### [WHAT IS REQUIRED]
Locate the string "length" throughout the material and copy every line in which it occurs.

### [DATA TO PROCESS]
Simulation summary

zircon-type ZrSiO4, Al substituting for Zr (Al_Zr), chemical potentials referenced to the elemental phases / r2SCAN with HSE06 band edges (remark: not checked against measurements) / midgap formation energy: 4.34 eV / q minimizing the formation energy E_f(q) at E_F = E_g/2 above the VBM: -1 e
Al(CH3CH(CH2)CH3)2I/γ-TiAl(110) (Al-terminated) / detailed balance with unit sticking on optB88-vdW//rev-vdW-DF2 (remark: the same calculation in rev-vdW-DF2 missed its lab check on binding energies; some starts fell apart, so it may be short-lived) / log10(k_des/s⁻¹) at 200 °C: 2.7 / log10(k_des/s⁻¹) at 300 °C: 5.5 / log10(k_des/s⁻¹) at 400 °C: 7.5
bare Ru(0001) as against amorphous SiO2 with 4.1 × 10¹⁴ OH/cm², initial uptake of TaCl5 after the inhibitor aniline (100 Pa; a full layer wherever it stays), partial pressure of the precursor: 10 Pa / transition-state theory on rev-vdW-DF2//r2SCAN+rVV10 (no better than guessing on published processes) (remark: this method missed its lab check on sticking probabilities; first steps on ideal surfaces, not a film's selectivity; one patch of a glass that a learned potential made; the limits are for a further step that takes 1 s or no time; the slab has a lower form; this approach missed its lab check on selectivity; uptake on Ru(0001) may be too high) / lower bound on log10(r_uptake on Ru(0001) / r_uptake on SiO2) at 550 °C: -2.2 / upper bound of log_10(r_Ru(0001)/r_SiO2), r = uptake rate, at 550 °C: 1.0
non-crystalline In–Ga–Zn oxide with [In]:[Ga]:[Zn] = 1:3:6, In atom (neighbours O at 2.08, 2.15, 2.17, 2.17 and 2.25 Å; nearest metal Zn at 3.04 Å; 5.01 Å from the defect) at an O vacancy (charge +1; the missing O was bonded to 1 In and 2 Zn; nearest metals In at 2.0 Å, Zn at 2.5 Å, Zn at 2.9 Å, Zn at 2.9 Å and Zn at 3.0 Å) / HSE06 on r2SCAN geometries (remark: a learned potential made the glass; it may ionize in a larger cell; this form is never the stable one in HSE06) / local s spin magnetization inside the PAW sphere: 0.009 electrons / atomic p spin population (PAW sphere): 0.006 electrons / d spin density integrated over the atom's PAW sphere: 0.002 electrons
cyclo[CCCCHCHCH] adsorbed on Ir(111) / rev-vdW-DF2 / nearest-neighbour C_ads–Ir_surf distance: 1.99 Å / longest intra-adsorbate C-C bond length: 1.42 Å / length of the C–H bond in the adsorbed state: 1.09 Å
α-cristobalite SiO2(101) surface with a single-silanol density of 4.9 nm⁻², reaction O-SiH2(NEt2)* + H → O-SiH(NEt2)* + H2 (hydrogen abstraction by a radical; following O-H* + SiH2(NEt2)2 → O-SiH2(NEt2)* + HNEt2; the grafted Si is bonded to one O of the surface), 1.63 nm² simulation cell / HSE06-D3(BJ)//r2SCAN+rVV10 (remark: not checked against measurements; no saddle was found) / energetic span δE, max(E_j − E_i) with state j after state i, desorption included: 0.07 eV
the gas-phase dissociative electron attachment e⁻ + SnI3 → SnI2 + I⁻ / CCSD(T)//ωB97X-D3(BJ) (remark: not checked against measurements) / E_th (thermochemical, 0 K): -1.99 eV
H at an interstitial site in amorphous Ga-Zn oxide (Ga:Zn = 2:1 at. ratio), charge +1 (hydroxyl), O–Ga bond lengths 1.89 and 1.89 Å, H to next O 1.45 Å / r²SCAN (remark: a learned potential made the glass; this method's wavenumbers just missed their lab check) / ν_O-H (harmonic): 2240 1/cm / O–H bond length: 1.048 Å / Bader charge on H: 0.63 e
m-hafnium(IV) oxide, oxygen divacancy (V_O–V_O), charge -3, spin 1/2, on the O site with 4 Hf at a mean 2.20 Å and the O site with 4 Hf at a mean 2.20 Å, about Ci symmetry, nucleus: O with 4 Hf at 2.12 to 2.28 Å, 2.28 Å from the atom with the most spin, mean of 2 alike / DD-PBE0 on HSE06 geometries / ¹⁷O A_iso: -3.69 MHz / A_dip(¹⁷O) (A∥ = A_iso + 2A_dip): -1.97 MHz / ¹⁷O quadrupole coupling constant: 0.52 MHz / site spin magnetisation (Voronoi-cell integration): 0.028 electrons
non-crystalline In–Ga–Zn oxide with [In]:[Ga]:[Zn] = 1:4:1, In atom (bonded to 6 O; 3.97 Å from the defect) at an O vacancy holding two H (charge +2; as one H on metal and a hydroxyl; the missing O was bonded to 3 Ga; nearest metals Ga at 1.8 Å, Ga at 2.4 Å, Ga at 2.8 Å, Ga at 2.9 Å and Ga at 3.1 Å) / HSE06 on r2SCAN geometries (remark: such values missed their lab check, which had only other elements; a learned potential made the glass) / quadrupole coupling constant C_Q of ¹¹⁵In: 190 MHz
aqueous cleavage of the Ge-H bond of GeH(GeH3)2-H (a cluster model of germanium) by water (helped by NH3), 3 extra explicit H2O, [etchant] = 1 M, direct route, no adduct / r2SCAN-D4/SMD//B3LYP-D4 (remark: this method missed its lab check) / free energy of the pre-reaction complex with respect to the isolated reactants at 25 °C: 26.3 kJ/mol / Gibbs energy of activation Δ‡G from separated reactants (germanium–oxygen bond formation, germanium–hydrogen bond cleavage and hydrogen transfer, T = 25 °C): 128.1 kJ/mol / relative Gibbs energy of the post-reaction complex (25 °C, separated reactants as zero): 19.9 kJ/mol
(001) surface of anatase (I41/amd) TiO2, with water at a chemical potential of -1.0 eV from a free molecule's energy at 0 K, lowest termination found / r2SCAN+rVV10 (remark: not checked against measurements) / water coverage: 5.3 H2O per nm²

### [SOLVED PROBLEM]
cyclo[CCCCHCHCH] adsorbed on Ir(111) / rev-vdW-DF2 / nearest-neighbour C_ads–Ir_surf distance: 1.99 Å / longest intra-adsorbate C-C bond length: 1.42 Å / length of the C–H bond in the adsorbed state: 1.09 Å
H at an interstitial site in amorphous Ga-Zn oxide (Ga:Zn = 2:1 at. ratio), charge +1 (hydroxyl), O–Ga bond lengths 1.89 and 1.89 Å, H to next O 1.45 Å / r²SCAN (remark: a learned potential made the glass; this method's wavenumbers just missed their lab check) / ν_O-H (harmonic): 2240 1/cm / O–H bond length: 1.048 Å / Bader charge on H: 0.63 e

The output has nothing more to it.